Reproduce exactly the lines of the material beneath, from the line that contains "of 282.8 K." to the line that contains "PET-OMat-S (machine-learned potential) predicts that ScInTe₂", both included, and no other lines.

▶ _Input for this task_
☆ ☆ ☆ ☆
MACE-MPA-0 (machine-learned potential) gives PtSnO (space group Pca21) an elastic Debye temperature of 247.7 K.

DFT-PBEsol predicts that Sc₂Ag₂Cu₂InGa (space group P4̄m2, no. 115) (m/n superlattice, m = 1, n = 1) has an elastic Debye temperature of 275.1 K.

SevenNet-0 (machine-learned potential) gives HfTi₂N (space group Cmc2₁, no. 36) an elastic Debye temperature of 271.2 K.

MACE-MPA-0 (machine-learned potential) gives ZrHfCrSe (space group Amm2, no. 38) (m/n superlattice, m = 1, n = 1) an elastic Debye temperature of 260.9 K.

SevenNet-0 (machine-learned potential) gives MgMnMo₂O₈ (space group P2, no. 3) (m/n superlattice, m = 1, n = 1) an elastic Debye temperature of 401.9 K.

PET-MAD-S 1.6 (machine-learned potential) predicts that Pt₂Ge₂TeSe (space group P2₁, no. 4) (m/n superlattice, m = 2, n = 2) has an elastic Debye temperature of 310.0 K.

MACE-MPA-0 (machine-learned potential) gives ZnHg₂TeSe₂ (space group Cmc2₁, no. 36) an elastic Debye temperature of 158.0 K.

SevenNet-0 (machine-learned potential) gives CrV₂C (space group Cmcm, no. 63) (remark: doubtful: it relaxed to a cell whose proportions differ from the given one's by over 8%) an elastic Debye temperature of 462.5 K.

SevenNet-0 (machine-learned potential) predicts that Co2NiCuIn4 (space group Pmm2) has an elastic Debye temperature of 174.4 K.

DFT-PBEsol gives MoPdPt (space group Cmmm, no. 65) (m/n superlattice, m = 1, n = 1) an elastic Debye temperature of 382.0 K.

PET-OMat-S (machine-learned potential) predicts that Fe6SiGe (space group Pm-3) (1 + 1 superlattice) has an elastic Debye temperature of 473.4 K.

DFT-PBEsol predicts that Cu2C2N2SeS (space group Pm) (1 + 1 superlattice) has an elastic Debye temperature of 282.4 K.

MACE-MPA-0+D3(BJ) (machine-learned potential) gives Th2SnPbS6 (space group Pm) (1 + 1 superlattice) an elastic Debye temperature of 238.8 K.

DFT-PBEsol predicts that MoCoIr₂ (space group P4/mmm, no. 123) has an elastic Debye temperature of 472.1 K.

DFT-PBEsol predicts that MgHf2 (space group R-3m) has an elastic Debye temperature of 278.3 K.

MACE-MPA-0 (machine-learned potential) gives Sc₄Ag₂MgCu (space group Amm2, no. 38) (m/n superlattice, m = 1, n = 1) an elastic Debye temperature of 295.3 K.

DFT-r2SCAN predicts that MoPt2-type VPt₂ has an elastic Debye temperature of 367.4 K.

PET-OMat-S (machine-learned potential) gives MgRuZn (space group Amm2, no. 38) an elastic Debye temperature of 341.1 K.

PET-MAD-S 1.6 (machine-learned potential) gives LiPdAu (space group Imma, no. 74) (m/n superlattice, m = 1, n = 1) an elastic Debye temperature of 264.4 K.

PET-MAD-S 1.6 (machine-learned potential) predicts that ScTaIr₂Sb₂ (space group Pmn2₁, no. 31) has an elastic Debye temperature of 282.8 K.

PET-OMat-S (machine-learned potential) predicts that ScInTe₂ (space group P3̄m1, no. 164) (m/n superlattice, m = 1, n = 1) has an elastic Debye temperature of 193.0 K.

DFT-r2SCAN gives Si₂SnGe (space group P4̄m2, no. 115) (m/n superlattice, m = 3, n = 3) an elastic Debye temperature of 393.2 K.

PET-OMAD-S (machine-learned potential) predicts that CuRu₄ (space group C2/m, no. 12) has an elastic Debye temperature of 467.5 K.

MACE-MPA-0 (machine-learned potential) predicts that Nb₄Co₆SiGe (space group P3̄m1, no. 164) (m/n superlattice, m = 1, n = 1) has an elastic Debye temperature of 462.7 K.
☆ ☆ ☆ ☆
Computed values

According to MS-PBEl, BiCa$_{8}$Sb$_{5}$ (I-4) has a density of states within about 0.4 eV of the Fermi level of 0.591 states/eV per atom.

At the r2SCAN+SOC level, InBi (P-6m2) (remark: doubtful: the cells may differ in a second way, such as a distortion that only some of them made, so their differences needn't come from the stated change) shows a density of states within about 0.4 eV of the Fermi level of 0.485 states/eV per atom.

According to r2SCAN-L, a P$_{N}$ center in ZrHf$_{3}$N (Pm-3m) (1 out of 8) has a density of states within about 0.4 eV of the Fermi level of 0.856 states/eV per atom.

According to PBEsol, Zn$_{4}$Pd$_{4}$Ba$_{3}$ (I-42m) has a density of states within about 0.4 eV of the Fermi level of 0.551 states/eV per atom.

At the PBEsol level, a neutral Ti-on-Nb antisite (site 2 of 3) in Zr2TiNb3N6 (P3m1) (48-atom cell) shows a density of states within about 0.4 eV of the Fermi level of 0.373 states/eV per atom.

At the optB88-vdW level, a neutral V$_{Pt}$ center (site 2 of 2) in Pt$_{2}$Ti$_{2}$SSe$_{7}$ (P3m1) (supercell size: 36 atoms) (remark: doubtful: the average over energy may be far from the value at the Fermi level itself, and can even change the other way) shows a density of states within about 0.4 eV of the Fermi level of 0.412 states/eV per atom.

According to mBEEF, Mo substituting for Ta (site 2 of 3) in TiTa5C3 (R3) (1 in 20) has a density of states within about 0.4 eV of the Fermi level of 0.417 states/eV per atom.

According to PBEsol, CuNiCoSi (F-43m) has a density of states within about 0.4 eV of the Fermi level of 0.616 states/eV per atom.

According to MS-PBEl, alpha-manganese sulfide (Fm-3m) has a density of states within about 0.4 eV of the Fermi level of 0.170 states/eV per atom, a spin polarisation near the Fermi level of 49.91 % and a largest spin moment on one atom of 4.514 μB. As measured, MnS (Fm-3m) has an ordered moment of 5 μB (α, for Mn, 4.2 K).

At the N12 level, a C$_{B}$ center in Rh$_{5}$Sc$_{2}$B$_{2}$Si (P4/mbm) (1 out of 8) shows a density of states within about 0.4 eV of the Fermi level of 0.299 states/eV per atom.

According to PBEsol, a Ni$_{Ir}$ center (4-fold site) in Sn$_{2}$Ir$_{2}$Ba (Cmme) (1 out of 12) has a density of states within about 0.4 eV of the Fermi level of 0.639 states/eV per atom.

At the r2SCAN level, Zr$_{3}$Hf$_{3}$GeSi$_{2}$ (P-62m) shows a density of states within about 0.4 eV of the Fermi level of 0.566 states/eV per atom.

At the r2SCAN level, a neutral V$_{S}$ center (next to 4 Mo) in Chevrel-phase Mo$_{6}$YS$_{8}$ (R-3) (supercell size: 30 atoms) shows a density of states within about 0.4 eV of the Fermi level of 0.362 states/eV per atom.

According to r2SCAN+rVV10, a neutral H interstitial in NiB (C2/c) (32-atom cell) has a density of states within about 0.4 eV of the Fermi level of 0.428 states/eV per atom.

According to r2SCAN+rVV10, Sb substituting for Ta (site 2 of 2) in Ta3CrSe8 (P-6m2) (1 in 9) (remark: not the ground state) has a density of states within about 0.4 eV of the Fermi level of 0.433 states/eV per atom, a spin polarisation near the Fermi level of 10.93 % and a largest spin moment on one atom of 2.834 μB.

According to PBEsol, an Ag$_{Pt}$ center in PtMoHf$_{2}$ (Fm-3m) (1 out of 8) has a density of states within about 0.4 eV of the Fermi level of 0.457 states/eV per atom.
☆ ☆ ☆ ☆
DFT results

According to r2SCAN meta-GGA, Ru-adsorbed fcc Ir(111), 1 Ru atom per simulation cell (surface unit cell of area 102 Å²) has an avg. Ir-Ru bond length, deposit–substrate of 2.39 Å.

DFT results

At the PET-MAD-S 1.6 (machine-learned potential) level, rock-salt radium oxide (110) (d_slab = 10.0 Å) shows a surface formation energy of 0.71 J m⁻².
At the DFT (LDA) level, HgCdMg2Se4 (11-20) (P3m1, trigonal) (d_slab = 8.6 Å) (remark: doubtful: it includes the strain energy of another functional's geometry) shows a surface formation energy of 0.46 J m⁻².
☆ ☆ ☆ ☆
▶ _Solution to this exercise_
PET-MAD-S 1.6 (machine-learned potential) predicts that ScTaIr₂Sb₂ (space group Pmn2₁, no. 31) has an elastic Debye temperature of 282.8 K.

PET-OMat-S (machine-learned potential) predicts that ScInTe₂ (space group P3̄m1, no. 164) (m/n superlattice, m = 1, n = 1) has an elastic Debye temperature of 193.0 K.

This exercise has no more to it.